DESCRIPTION OF THE TASK: Look below for the lines from the one with "With surrogate r2SCAN+rVV10, we obtain for Fm-3m TiC" to the one with "Calculations on Pm-3m PrB6(111)", and copy exactly those lines, both ends included.

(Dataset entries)
————————
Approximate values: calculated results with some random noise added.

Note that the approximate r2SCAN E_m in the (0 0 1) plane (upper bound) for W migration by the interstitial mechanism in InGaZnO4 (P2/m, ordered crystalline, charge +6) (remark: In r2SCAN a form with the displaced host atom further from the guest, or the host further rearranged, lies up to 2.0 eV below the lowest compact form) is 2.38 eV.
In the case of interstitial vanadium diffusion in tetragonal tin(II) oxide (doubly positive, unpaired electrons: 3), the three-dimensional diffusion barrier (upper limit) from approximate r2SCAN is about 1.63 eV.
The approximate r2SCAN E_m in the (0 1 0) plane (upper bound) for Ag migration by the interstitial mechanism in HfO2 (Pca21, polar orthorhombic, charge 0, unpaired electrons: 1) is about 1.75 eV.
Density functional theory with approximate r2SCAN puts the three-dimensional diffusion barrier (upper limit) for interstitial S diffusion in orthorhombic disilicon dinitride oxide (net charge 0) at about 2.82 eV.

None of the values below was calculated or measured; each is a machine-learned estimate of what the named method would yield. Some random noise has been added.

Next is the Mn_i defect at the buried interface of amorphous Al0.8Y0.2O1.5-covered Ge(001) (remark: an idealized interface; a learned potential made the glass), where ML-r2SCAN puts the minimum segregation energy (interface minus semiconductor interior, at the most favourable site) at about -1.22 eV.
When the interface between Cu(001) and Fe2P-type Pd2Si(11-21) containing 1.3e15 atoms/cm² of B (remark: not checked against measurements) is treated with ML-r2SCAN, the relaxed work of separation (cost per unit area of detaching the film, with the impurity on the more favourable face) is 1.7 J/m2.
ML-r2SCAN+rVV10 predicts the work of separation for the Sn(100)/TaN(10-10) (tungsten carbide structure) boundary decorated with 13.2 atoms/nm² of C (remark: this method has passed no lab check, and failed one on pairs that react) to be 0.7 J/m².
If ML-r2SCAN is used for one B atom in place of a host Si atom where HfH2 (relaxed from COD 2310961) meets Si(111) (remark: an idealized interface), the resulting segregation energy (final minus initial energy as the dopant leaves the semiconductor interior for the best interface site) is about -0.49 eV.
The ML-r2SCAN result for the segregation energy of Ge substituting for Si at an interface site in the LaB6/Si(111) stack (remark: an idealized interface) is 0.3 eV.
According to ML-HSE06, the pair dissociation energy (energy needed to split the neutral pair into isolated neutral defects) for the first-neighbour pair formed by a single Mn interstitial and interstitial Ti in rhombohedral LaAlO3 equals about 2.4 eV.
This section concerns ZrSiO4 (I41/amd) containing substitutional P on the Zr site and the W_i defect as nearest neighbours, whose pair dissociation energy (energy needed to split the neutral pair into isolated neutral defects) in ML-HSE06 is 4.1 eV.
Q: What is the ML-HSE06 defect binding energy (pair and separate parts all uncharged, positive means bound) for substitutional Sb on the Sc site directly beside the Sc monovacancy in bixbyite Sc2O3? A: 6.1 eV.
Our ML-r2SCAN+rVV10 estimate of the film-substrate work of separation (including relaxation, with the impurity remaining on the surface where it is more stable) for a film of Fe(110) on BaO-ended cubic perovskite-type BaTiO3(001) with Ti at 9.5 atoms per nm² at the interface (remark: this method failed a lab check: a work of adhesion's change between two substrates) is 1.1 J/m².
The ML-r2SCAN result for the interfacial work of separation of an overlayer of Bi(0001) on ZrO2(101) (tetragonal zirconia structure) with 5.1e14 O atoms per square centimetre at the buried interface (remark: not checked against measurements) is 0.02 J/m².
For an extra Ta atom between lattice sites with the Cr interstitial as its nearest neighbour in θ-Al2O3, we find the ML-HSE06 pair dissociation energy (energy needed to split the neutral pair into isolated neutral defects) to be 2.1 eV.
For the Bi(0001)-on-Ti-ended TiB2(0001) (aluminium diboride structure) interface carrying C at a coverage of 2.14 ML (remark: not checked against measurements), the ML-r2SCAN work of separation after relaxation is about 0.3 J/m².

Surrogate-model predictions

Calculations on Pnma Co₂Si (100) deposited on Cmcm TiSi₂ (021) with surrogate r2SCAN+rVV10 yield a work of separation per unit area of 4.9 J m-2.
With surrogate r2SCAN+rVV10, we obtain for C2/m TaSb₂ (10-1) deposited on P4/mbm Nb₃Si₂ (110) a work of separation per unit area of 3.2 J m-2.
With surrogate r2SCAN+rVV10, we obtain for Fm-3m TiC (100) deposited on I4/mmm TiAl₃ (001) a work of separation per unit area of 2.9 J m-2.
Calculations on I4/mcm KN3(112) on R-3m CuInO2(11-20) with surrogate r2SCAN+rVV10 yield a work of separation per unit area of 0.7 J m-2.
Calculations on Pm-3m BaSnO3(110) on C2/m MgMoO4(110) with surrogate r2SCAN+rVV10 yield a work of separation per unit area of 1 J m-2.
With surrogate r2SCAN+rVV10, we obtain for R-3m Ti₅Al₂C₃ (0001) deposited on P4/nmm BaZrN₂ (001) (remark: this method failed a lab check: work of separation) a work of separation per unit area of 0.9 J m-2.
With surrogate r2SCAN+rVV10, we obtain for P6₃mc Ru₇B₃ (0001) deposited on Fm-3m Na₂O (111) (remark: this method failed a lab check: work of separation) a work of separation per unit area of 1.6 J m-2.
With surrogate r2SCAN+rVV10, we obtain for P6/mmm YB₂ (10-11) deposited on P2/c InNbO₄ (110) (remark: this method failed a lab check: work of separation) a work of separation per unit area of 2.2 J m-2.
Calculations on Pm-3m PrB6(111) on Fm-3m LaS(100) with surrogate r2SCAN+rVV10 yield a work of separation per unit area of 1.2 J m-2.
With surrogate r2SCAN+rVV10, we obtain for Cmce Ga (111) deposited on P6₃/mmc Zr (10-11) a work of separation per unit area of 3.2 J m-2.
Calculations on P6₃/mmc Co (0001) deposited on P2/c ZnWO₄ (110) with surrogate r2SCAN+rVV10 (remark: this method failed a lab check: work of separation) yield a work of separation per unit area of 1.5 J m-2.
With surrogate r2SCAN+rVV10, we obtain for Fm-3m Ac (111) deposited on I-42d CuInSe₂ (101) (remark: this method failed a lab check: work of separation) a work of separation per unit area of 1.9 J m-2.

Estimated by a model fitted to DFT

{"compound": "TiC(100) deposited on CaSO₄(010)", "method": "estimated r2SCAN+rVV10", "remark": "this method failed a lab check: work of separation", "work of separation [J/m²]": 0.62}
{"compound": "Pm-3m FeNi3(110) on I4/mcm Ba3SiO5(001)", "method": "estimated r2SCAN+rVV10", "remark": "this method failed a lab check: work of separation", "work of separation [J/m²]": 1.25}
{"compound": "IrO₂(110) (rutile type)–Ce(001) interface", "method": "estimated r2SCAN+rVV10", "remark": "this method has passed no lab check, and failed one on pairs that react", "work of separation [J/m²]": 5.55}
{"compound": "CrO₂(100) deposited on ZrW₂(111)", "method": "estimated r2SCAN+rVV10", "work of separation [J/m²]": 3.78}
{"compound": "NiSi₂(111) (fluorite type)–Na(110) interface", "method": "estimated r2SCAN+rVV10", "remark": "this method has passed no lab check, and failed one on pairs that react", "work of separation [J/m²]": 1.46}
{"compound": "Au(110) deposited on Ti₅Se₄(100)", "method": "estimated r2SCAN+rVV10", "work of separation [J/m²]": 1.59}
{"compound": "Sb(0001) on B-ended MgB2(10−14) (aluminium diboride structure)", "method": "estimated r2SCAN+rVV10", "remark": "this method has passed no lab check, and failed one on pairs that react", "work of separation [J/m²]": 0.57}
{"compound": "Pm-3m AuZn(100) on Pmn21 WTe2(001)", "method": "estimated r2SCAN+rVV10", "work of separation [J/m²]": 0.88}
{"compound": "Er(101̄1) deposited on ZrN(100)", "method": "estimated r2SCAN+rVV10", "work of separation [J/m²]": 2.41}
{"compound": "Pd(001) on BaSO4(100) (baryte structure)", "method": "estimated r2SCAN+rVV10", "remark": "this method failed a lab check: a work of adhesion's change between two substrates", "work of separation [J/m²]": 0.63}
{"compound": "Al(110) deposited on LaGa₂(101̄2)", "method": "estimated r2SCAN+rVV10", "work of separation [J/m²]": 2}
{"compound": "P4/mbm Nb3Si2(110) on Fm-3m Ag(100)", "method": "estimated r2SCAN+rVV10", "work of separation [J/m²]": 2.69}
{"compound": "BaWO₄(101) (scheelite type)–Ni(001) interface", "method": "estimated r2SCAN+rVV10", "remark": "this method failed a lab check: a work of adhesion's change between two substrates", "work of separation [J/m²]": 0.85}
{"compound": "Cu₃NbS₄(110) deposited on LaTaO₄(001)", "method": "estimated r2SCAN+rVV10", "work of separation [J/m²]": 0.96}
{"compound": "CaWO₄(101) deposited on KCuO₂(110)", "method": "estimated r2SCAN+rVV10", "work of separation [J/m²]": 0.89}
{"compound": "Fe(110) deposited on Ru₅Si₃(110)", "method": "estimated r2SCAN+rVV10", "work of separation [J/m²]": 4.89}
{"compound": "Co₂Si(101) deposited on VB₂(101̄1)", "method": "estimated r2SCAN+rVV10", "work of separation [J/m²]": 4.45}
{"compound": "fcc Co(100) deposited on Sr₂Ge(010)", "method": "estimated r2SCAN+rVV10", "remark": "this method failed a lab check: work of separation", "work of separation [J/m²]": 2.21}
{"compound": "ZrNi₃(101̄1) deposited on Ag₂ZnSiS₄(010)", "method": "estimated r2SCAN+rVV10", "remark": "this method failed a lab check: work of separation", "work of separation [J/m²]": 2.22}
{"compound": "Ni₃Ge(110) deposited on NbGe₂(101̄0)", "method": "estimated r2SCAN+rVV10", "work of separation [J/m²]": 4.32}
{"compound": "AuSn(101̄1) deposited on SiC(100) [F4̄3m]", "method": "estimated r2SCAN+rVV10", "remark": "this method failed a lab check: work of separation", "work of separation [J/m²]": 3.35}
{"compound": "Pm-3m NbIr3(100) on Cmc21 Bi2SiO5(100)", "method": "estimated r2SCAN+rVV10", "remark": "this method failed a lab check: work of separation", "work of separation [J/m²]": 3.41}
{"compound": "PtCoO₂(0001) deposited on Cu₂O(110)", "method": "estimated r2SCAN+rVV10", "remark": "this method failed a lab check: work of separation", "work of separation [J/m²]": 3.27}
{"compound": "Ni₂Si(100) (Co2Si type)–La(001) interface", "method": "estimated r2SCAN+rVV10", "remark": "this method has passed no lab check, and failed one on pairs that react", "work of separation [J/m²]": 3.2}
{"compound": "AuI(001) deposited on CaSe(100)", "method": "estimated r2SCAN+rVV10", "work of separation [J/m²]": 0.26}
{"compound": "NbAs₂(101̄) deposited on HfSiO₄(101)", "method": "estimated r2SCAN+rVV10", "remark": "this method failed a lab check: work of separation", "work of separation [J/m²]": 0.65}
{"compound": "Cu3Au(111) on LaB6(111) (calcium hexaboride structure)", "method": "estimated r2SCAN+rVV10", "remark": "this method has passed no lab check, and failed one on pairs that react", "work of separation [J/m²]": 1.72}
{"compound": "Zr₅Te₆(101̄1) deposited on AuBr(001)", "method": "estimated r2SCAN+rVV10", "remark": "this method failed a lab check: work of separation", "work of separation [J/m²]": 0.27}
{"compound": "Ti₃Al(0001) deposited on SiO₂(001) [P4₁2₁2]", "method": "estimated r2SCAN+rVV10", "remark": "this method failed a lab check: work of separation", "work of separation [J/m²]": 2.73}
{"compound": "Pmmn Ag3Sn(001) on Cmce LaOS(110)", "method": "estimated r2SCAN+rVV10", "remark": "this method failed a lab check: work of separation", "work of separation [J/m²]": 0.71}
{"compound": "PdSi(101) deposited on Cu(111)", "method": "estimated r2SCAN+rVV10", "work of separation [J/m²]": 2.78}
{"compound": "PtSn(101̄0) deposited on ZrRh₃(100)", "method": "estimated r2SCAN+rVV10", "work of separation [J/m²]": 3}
————————
TASK OUTPUT:
With surrogate r2SCAN+rVV10, we obtain for Fm-3m TiC (100) deposited on I4/mmm TiAl₃ (001) a work of separation per unit area of 2.9 J m-2.
Calculations on I4/mcm KN3(112) on R-3m CuInO2(11-20) with surrogate r2SCAN+rVV10 yield a work of separation per unit area of 0.7 J m-2.
Calculations on Pm-3m BaSnO3(110) on C2/m MgMoO4(110) with surrogate r2SCAN+rVV10 yield a work of separation per unit area of 1 J m-2.
With surrogate r2SCAN+rVV10, we obtain for R-3m Ti₅Al₂C₃ (0001) deposited on P4/nmm BaZrN₂ (001) (remark: this method failed a lab check: work of separation) a work of separation per unit area of 0.9 J m-2.
With surrogate r2SCAN+rVV10, we obtain for P6₃mc Ru₇B₃ (0001) deposited on Fm-3m Na₂O (111) (remark: this method failed a lab check: work of separation) a work of separation per unit area of 1.6 J m-2.
With surrogate r2SCAN+rVV10, we obtain for P6/mmm YB₂ (10-11) deposited on P2/c InNbO₄ (110) (remark: this method failed a lab check: work of separation) a work of separation per unit area of 2.2 J m-2.
Calculations on Pm-3m PrB6(111) on Fm-3m LaS(100) with surrogate r2SCAN+rVV10 yield a work of separation per unit area of 1.2 J m-2.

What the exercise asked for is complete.